Work to be completed:
Reproduce the entries below exactly, but only from the line containing "18. amorphous Si₀.₅₉Al₀.₄₁O₁.₃₅N₀.₂₉₆: ML-r²SCAN+rVV10" to the line containing "number ⟨CN⟩ 4.74", inclusive.

______________________________

Estimates from a network trained on simulations for possibly hypothetical materials (not calculations):

Compound; Symmetry; Theory; Estimated VBM–CBM gap [eV]
MgAl3PTe4; #1; ML-HSE06 with spin-orbit coupling; 2.35
Nb6Cd4Hg2O21; #122; ML-HSE06; 3.08
BaCa9Sn3IrO4; #46; ML-HSE06; 0.05
Ba2Mg7F18; #1; ML-HSE06; 9.24
CsCdP; #129; ML-HSE06; 1.13
CdGaAlS4; I-4; ML-HSE06; 3.67
Y15Bi16MoO48; Cc; ML-HSE06; 2.08
La3Ni3Zn; Cmcm; ML-HSE06; 0.00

Surrogate-model predictions for possibly hypothetical materials (not simulated directly):

Y4Ge3S12 (I-4, no. 82) by ML-r2SCAN -> electron effective mass m* 2.1 m0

Q: What does ML-r²SCAN give for Na2Sc4Al7Ga7C14 in Pbcn?
A: The bulk modulus is 142 GPa.

Task: estimate the ML-r²SCAN+rVV10 result for Y5AgTe4 in I4/m.
Answer: bulk modulus 63 GPa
1. non-crystalline AlWYHfOxNy (Al:W:Y:Hf = 54:22:15:9, O:N = 51:49): ML-r²SCAN+rVV10 (remark: a learned potential made the glass) mean cationic coordination number ⟨CN⟩ 4.82
2. amorphous Al54Sr33B13 oxide: ML-r²SCAN+rVV10 (remark: a learned potential made the glass) mean cationic coordination number ⟨CN⟩ 4.87
3. amorphous (B₂O₃)₀.₆₈₁(GeO₂)₀.₃₁₉: ML-r²SCAN+rVV10 (remark: a learned potential made the glass) mean cationic coordination number ⟨CN⟩ 3.41
4. amorphous Te67Nb26Bi7 oxide: ML-r²SCAN+rVV10 (remark: a learned potential made the glass) mean cationic coordination number ⟨CN⟩ 4.61
5. amorphous (HfO₂)₀.₅₃₄(TiO₂)₀.₃₃(Y₂O₃)₀.₁₃₆: ML-r²SCAN+rVV10 (remark: a learned potential made the glass) mean cationic coordination number ⟨CN⟩ 6.30
6. amorphous Si₀.₅₇Y₀.₃Al₀.₁₃O₀.₇₈₄N₀.₆₆₈: ML-r²SCAN+rVV10 (remark: a learned potential made the glass) mean cationic coordination number ⟨CN⟩ 4.75
7. amorphous Cu77Hf23 oxide: ML-r²SCAN+rVV10 (remark: a learned potential made the glass) mean cationic coordination number ⟨CN⟩ 4.97
8. amorphous (HfO₂)₀.₈₀₇(Ta₂O₅)₀.₁₃₆(SiO₂)₀.₀₅₇: ML-r²SCAN+rVV10 (remark: a learned potential made the glass) mean cationic coordination number ⟨CN⟩ 6.16
9. amorphous Al69Si31 oxide: ML-r²SCAN+rVV10 (remark: a learned potential made the glass) mean cationic coordination number ⟨CN⟩ 4.37
10. amorphous Zn56Si44 oxynitride with 25% N: ML-r²SCAN+rVV10 (remark: a learned potential made the glass) mean cationic coordination number ⟨CN⟩ 4.12
11. amorphous (TiO₂)₀.₉₂(SiO₂)₀.₀₈: ML-r²SCAN+rVV10 (remark: a learned potential made the glass) mean cationic coordination number ⟨CN⟩ 5.47
12. amorphous (ZrO₂)₀.₇₈(MgO)₀.₂₂: ML-r²SCAN+rVV10 (remark: a learned potential made the glass) mean cationic coordination number ⟨CN⟩ 6.17
13. amorphous (Ga₂O₃)₀.₅₇₄(Al₂O₃)₀.₁₇₆(B₂O₃)₀.₁₀₂(MgO)₀.₁₄₈: ML-r²SCAN+rVV10 (remark: a learned potential made the glass) mean cationic coordination number ⟨CN⟩ 4.43
14. amorphous Sc56Ta24Hf20 oxide: ML-r²SCAN+rVV10 (remark: a learned potential made the glass) mean cationic coordination number ⟨CN⟩ 6.09
15. amorphous (In₂O₃)₀.₅₀₄(SnO₂)₀.₄₉₆: ML-r²SCAN+rVV10 (remark: a learned potential made the glass) mean cationic coordination number ⟨CN⟩ 5.74
16. amorphous (SiO₂)₀.₈₆₄(P₂O₅)₀.₀₇₄(Al₂O₃)₀.₀₆₂: ML-r²SCAN+rVV10 (remark: a learned potential made the glass) mean cationic coordination number ⟨CN⟩ 4.01
17. amorphous Hf51La20Al17Zr12 oxynitride with 55% N: ML-r²SCAN+rVV10 (remark: a learned potential made the glass) mean cationic coordination number ⟨CN⟩ 5.54
18. amorphous Si₀.₅₉Al₀.₄₁O₁.₃₅N₀.₂₉₆: ML-r²SCAN+rVV10 (remark: a learned potential made the glass) mean cationic coordination number ⟨CN⟩ 4.13
19. amorphous Si₀.₄₉Ge₀.₂₈B₀.₁₅Sr₀.₀₈O₀.₆₀₁N₀.₈₃: ML-r²SCAN+rVV10 (remark: a learned potential made the glass) mean cationic coordination number ⟨CN⟩ 4.16
20. amorphous Ba45Y31Hf13Zr11 oxide: ML-r²SCAN+rVV10 (remark: a learned potential made the glass) mean cationic coordination number ⟨CN⟩ 6.08
21. amorphous B53Ni32Ge15 oxide: ML-r²SCAN+rVV10 (remark: a learned potential made the glass) mean cationic coordination number ⟨CN⟩ 3.75
22. amorphous (HfO₂)₀.₆₈(GeO₂)₀.₃₂: ML-r²SCAN+rVV10 (remark: a learned potential made the glass) mean cationic coordination number ⟨CN⟩ 5.75
23. amorphous (ZrO₂)₀.₄₄₆(Al₂O₃)₀.₂₀₅(HfO₂)₀.₃₄₉: ML-r²SCAN+rVV10 (remark: a learned potential made the glass) mean cationic coordination number ⟨CN⟩ 5.87
24. amorphous (ZnO)₀.₆₄₆(SnO₂)₀.₂₄(In₂O₃)₀.₀₄₂(SiO₂)₀.₀₇₃: ML-r²SCAN+rVV10 (remark: a learned potential made the glass) mean cationic coordination number ⟨CN⟩ 4.74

monolayer WS2 on HfN(100) | ML-r2SCAN+rVV10 | unrelaxed work of separation: 1.25 J/m²
Ge0.1875Si0.8125/Ge0.375Si0.625 heterojunction on a (001) GaSb substrate | ML-HSE06 + spin-orbit coupling (remark: this method failed a lab check) | electron barrier from the first layer into the second: 0.11 eV
Tc2PbRb2O7 (space group R-3m) | ML-hybrid DFT (HSE06) | predicted band gap: 2.78 eV
monolayer Bi2Te3 on TaSe2 | ML-r2SCAN+rVV10 with HSE06 band edges (remark: this method failed a lab check) | electron barrier: 0.32 eV
NiAl(110) on ZrSiO4(100) (zircon structure) | ML-r2SCAN+rVV10 with HSE06 band edges | electron barrier: 1.85 eV
Pnma SnSe(100) on Fm-3m HfO2(111) | ML-r2SCAN+rVV10 with HSE06 band edges | valence offset (film less substrate): 3.28 eV
Al (100)/1L MoSSe (S side down) junction | ML-r2SCAN+rVV10 | unrelaxed work of separation: 0.49 J/m²
Bi2Au3Cs3 (space group C2/c), evaluated at temperature T = 300 K | ML-DFT (r2SCAN) | isotopically pure lattice thermal conductivity: 0.240 W/(m K)
ZnPt2MgGe4N8 (space group Pc) | ML-HSE06+D3 | predicted band gap: 1.46 eV
amorphous Hf0.73Zr0.18Ge0.09O2 | ML-DFT (r2SCAN) (remark: a learned potential made the glass) | static dielectric constant: 18.9
Mg2RaSe4 (001) (space group P21/m) | ML-r2SCAN+rVV10 | surface energy: 0.51 J/m2
MoAl5/Ge (110) interface | ML-r2SCAN with HSE06 band edges (remark: this method failed a lab check) | electron barrier: 0.54 eV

{"formula": "ScY₇O₁₂", "sg": "I2₁2₁2₁, #24", "case": "pair of Sc_Y and Y_Sc antisite defects, charge: 0", "xc": "ML-r²SCAN", "antisite pair formation energy (nearby sites) [eV]": -0.1}
{"formula": "AgAuO₂", "sg": "R3̄m, #166", "case": "pair of Ag_Au and Au_Ag antisite defects, charge: 0", "xc": "ML-r²SCAN", "antisite pair formation energy (nearby sites) [eV]": 1.3}
{"formula": "NaGa(SO₄)₂", "sg": "C2/m, #12", "case": "pair of S_Na and Na_S antisite defects, charge: 0", "xc": "ML-r²SCAN", "antisite pair formation energy (nearby sites) [eV]": 6.0}
{"formula": "V12ZnAl3", "sg": "Pmmm", "case": "Zn and Al on each other's sites, charge: 0", "xc": "ML-r²SCAN", "antisite pair formation energy (nearby sites) [eV]": 0.0}
{"formula": "Sr5Sc5Ag4Au6", "sg": "P4/mmm", "case": "Sr and Sc on each other's sites, charge: 0", "xc": "ML-r²SCAN", "antisite pair formation energy (nearby sites) [eV]": 0.4}
{"formula": "CsSn₃Sb₃Au₇", "sg": "P2₁3, #198", "case": "pair of Sn_Sb and Sb_Sn antisite defects, charge: 0", "xc": "ML-r2SCAN+rVV10", "antisite pair formation energy (nearby sites) [eV]": 0.1}
{"formula": "Ta₄SnC₃", "sg": "P6₃/mmc, #194", "case": "pair of Sn_Ta and Ta_Sn antisite defects, charge: 0", "xc": "ML-r²SCAN", "antisite pair formation energy (nearby sites) [eV]": 4.4}
{"formula": "Ba₂Ti₅O₉", "sg": "Pmm2, #25", "case": "pair of Ti_Ba and Ba_Ti antisite defects, charge: 0", "xc": "ML-r2SCAN+U", "antisite pair formation energy (nearby sites) [eV]": 4.9}
{"formula": "Ag₂RhSr₆", "sg": "P4₂/mnm, #136", "case": "pair of Ag_Rh and Rh_Ag antisite defects, charge: 0", "xc": "ML-r²SCAN", "antisite pair formation energy (nearby sites) [eV]": 0.0}
{"formula": "BaPtAs", "sg": "P213", "case": "As and Pt on each other's sites, charge: 0", "xc": "ML-r2SCAN+rVV10", "antisite pair formation energy (nearby sites) [eV]": 2.0}
{"formula": "Sr₂CaMg₂Zn₄N₆", "sg": "P1̄, #2", "case": "pair of Ca_N and N_Ca antisite defects, charge: 0", "xc": "ML-r²SCAN", "antisite pair formation energy (nearby sites) [eV]": 6.4}
{"formula": "Zr₂TaSi", "sg": "P4₂/n, #86", "case": "pair of Zr_Ta and Ta_Zr antisite defects, charge: 0", "xc": "ML-r²SCAN", "antisite pair formation energy (nearby sites) [eV]": 0.7}
{"formula": "Mn₂P", "sg": "Pnma, #62", "case": "pair of P_Mn and Mn_P antisite defects, charge: 0", "xc": "ML-r²SCAN", "antisite pair formation energy (nearby sites) [eV]": 3.7}
{"formula": "Ba₂ScFeSe₅", "sg": "Pnma, #62", "case": "pair of Ba_Sc and Sc_Ba antisite defects, charge: 0", "xc": "ML-r2SCAN+rVV10", "antisite pair formation energy (nearby sites) [eV]": 2.6}
{"formula": "MgZnCdSnHgTe₅", "sg": "P1̄, #2", "case": "pair of Cd_Mg and Mg_Cd antisite defects, charge: 0", "xc": "ML-r2SCAN+rVV10", "antisite pair formation energy (nearby sites) [eV]": -0.2}
{"formula": "HfCu4Al8", "sg": "I4/mmm", "case": "Al and Cu on each other's sites, charge: 0", "xc": "ML-r²SCAN", "antisite pair formation energy (nearby sites) [eV]": 0.4}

______________________________

Response:
18. amorphous Si₀.₅₉Al₀.₄₁O₁.₃₅N₀.₂₉₆: ML-r²SCAN+rVV10 (remark: a learned potential made the glass) mean cationic coordination number ⟨CN⟩ 4.13
19. amorphous Si₀.₄₉Ge₀.₂₈B₀.₁₅Sr₀.₀₈O₀.₆₀₁N₀.₈₃: ML-r²SCAN+rVV10 (remark: a learned potential made the glass) mean cationic coordination number ⟨CN⟩ 4.16
20. amorphous Ba45Y31Hf13Zr11 oxide: ML-r²SCAN+rVV10 (remark: a learned potential made the glass) mean cationic coordination number ⟨CN⟩ 6.08
21. amorphous B53Ni32Ge15 oxide: ML-r²SCAN+rVV10 (remark: a learned potential made the glass) mean cationic coordination number ⟨CN⟩ 3.75
22. amorphous (HfO₂)₀.₆₈(GeO₂)₀.₃₂: ML-r²SCAN+rVV10 (remark: a learned potential made the glass) mean cationic coordination number ⟨CN⟩ 5.75
23. amorphous (ZrO₂)₀.₄₄₆(Al₂O₃)₀.₂₀₅(HfO₂)₀.₃₄₉: ML-r²SCAN+rVV10 (remark: a learned potential made the glass) mean cationic coordination number ⟨CN⟩ 5.87
24. amorphous (ZnO)₀.₆₄₆(SnO₂)₀.₂₄(In₂O₃)₀.₀₄₂(SiO₂)₀.₀₇₃: ML-r²SCAN+rVV10 (remark: a learned potential made the glass) mean cationic coordination number ⟨CN⟩ 4.74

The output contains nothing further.